Task item -> Your answer should consist of each line below that contains the string "tetragonal".

Available data ->
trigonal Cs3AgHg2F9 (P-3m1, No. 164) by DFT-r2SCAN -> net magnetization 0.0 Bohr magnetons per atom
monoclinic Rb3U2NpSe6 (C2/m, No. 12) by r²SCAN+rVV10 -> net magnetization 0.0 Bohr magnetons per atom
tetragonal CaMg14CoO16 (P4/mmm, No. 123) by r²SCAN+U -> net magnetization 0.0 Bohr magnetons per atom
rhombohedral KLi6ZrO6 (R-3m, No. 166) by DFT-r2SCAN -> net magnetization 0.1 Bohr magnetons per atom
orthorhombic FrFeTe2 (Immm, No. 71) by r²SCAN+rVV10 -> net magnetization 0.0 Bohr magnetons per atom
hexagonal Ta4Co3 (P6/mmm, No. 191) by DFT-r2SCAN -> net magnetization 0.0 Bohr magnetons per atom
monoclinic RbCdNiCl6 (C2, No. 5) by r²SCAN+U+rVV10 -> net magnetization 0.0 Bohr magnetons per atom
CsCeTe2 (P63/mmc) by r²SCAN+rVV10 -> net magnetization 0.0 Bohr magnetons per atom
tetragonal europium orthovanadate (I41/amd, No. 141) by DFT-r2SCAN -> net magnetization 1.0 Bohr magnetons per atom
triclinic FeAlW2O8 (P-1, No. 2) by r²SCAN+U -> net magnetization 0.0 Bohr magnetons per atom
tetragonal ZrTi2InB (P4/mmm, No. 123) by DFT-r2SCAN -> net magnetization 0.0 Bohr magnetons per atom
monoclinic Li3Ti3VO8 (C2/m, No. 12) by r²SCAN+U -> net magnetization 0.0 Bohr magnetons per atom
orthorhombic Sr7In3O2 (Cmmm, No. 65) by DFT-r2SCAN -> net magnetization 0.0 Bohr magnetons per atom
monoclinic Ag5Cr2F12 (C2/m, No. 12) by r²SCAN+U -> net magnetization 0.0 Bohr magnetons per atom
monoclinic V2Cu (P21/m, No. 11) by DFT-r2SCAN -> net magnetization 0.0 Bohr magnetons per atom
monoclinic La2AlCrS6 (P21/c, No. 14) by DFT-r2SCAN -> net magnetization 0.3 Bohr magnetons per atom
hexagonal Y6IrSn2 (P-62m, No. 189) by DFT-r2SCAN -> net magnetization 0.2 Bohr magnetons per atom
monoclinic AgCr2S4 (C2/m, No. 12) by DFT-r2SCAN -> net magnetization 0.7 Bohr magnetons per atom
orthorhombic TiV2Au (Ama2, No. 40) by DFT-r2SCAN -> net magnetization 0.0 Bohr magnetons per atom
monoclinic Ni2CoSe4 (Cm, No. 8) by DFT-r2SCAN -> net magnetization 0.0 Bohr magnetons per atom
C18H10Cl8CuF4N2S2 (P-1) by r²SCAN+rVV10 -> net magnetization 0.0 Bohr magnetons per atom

Exercise output ->
tetragonal CaMg14CoO16 (P4/mmm, No. 123) by r²SCAN+U -> net magnetization 0.0 Bohr magnetons per atom
tetragonal europium orthovanadate (I41/amd, No. 141) by DFT-r2SCAN -> net magnetization 1.0 Bohr magnetons per atom
tetragonal ZrTi2InB (P4/mmm, No. 123) by DFT-r2SCAN -> net magnetization 0.0 Bohr magnetons per atom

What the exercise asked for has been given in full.